Work item:
Locate the word "ultrasonic" in the data below, then copy every line that holds it.

Data provided:
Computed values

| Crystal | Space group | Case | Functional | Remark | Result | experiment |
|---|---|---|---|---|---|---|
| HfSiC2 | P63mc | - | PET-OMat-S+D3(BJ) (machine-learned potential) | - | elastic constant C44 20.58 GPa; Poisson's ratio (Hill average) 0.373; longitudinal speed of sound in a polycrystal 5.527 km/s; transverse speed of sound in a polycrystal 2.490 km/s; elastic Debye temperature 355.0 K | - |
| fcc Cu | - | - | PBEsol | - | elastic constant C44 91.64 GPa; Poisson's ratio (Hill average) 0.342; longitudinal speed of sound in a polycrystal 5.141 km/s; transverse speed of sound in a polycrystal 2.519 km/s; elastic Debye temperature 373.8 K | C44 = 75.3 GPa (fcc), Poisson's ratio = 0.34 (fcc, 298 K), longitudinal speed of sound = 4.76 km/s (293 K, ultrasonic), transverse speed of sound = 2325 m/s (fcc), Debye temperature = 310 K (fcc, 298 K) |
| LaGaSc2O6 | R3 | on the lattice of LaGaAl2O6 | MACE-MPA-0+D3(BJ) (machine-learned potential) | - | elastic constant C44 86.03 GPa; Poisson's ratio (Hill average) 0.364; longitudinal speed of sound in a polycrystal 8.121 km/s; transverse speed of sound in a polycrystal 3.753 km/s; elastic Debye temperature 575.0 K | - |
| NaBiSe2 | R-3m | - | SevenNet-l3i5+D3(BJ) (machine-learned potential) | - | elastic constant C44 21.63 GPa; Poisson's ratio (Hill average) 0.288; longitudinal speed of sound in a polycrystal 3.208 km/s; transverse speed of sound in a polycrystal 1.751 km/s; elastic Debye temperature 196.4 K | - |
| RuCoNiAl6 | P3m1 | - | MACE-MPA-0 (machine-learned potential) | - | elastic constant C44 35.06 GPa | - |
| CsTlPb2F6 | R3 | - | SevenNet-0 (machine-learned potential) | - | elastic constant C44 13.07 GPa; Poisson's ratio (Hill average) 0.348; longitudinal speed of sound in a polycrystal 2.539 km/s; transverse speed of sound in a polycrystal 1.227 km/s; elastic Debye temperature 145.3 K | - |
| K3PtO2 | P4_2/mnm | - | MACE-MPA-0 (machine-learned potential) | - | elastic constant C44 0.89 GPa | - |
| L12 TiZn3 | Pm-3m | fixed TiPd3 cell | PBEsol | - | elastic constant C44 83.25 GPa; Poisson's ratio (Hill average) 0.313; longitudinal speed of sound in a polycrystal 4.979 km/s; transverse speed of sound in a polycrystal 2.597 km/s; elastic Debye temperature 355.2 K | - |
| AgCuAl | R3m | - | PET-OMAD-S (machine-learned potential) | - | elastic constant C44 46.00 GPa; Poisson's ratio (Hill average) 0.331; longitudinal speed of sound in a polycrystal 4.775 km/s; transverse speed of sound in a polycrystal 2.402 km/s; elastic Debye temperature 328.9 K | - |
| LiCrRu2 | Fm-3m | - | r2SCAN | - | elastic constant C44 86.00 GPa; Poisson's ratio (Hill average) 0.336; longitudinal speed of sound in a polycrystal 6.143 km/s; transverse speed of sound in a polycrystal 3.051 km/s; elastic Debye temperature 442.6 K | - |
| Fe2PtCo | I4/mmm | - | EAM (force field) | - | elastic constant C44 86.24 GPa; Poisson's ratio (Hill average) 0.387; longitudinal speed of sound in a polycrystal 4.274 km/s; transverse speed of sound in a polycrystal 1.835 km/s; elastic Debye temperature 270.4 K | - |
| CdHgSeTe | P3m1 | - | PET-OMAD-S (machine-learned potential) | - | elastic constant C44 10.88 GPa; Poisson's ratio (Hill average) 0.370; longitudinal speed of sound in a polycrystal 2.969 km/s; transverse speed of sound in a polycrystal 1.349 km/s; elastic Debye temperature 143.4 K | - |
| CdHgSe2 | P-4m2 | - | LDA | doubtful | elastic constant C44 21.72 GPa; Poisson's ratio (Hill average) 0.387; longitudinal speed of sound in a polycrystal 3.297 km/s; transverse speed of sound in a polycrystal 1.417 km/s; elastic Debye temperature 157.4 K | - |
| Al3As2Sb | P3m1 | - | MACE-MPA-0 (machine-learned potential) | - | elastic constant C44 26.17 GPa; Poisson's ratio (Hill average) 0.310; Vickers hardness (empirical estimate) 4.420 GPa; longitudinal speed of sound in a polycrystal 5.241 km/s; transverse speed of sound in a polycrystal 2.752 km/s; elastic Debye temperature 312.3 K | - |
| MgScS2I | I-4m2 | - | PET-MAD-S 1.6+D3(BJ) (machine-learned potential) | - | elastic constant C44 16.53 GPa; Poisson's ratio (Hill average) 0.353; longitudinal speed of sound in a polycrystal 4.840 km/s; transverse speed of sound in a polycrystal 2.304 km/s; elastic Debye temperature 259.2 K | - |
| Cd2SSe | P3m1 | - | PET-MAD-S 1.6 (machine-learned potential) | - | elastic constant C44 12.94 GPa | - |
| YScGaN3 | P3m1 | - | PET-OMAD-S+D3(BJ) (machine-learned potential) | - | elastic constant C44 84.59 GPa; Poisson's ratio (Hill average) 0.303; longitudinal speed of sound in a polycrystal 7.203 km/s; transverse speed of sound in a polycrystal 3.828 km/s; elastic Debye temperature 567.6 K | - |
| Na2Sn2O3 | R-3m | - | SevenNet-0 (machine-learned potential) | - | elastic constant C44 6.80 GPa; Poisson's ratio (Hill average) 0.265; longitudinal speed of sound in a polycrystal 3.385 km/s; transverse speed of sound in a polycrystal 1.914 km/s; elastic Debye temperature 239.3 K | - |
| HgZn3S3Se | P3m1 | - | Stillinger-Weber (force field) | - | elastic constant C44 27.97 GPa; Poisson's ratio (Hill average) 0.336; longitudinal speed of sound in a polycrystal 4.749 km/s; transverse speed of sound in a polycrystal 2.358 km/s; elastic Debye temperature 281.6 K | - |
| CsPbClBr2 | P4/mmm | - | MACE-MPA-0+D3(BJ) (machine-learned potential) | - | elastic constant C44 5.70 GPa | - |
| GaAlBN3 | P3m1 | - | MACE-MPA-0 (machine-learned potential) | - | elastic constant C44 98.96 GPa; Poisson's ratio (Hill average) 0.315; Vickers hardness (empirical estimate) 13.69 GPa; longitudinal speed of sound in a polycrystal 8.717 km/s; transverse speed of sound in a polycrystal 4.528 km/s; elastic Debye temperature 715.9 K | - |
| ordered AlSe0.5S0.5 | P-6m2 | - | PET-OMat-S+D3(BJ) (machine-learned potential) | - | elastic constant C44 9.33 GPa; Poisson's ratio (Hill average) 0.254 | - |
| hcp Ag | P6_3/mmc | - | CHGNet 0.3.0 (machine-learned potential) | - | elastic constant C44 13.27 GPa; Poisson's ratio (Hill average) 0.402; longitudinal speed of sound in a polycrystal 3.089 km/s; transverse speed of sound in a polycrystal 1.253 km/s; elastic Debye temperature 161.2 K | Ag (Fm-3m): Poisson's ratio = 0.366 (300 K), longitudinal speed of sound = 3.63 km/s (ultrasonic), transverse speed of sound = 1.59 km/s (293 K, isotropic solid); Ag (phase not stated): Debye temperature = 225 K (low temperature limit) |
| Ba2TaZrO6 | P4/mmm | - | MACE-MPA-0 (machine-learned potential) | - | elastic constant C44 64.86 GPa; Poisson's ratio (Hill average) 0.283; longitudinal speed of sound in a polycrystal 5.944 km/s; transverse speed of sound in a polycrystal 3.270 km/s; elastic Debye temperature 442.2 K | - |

Final answer:
| fcc Cu | - | - | PBEsol | - | elastic constant C44 91.64 GPa; Poisson's ratio (Hill average) 0.342; longitudinal speed of sound in a polycrystal 5.141 km/s; transverse speed of sound in a polycrystal 2.519 km/s; elastic Debye temperature 373.8 K | C44 = 75.3 GPa (fcc), Poisson's ratio = 0.34 (fcc, 298 K), longitudinal speed of sound = 4.76 km/s (293 K, ultrasonic), transverse speed of sound = 2325 m/s (fcc), Debye temperature = 310 K (fcc, 298 K) |
| hcp Ag | P6_3/mmc | - | CHGNet 0.3.0 (machine-learned potential) | - | elastic constant C44 13.27 GPa; Poisson's ratio (Hill average) 0.402; longitudinal speed of sound in a polycrystal 3.089 km/s; transverse speed of sound in a polycrystal 1.253 km/s; elastic Debye temperature 161.2 K | Ag (Fm-3m): Poisson's ratio = 0.366 (300 K), longitudinal speed of sound = 3.63 km/s (ultrasonic), transverse speed of sound = 1.59 km/s (293 K, isotropic solid); Ag (phase not stated): Debye temperature = 225 K (low temperature limit) |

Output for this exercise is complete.